▸ WHAT YOU WILL DO: Can you transcribe every record below exactly as it appears?

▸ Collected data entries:

DFT results

Crystal & Space group & Method & Remark & Hole effective mass (harmonic mean over directions) [mₑ] \\
\hline
NbTlNa$_{2}$O$_{4}$ & I$\bar{4}$2m & DFT (PBEsol) & - & 1.957 \\
TlLiO & Pmmn & AM05 & doubtful & 0.577 \\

▸ SOLUTION FOR THIS TASK:
DFT results

Crystal & Space group & Method & Remark & Hole effective mass (harmonic mean over directions) [mₑ] \\
\hline
NbTlNa$_{2}$O$_{4}$ & I$\bar{4}$2m & DFT (PBEsol) & - & 1.957 \\
TlLiO & Pmmn & AM05 & doubtful & 0.577 \\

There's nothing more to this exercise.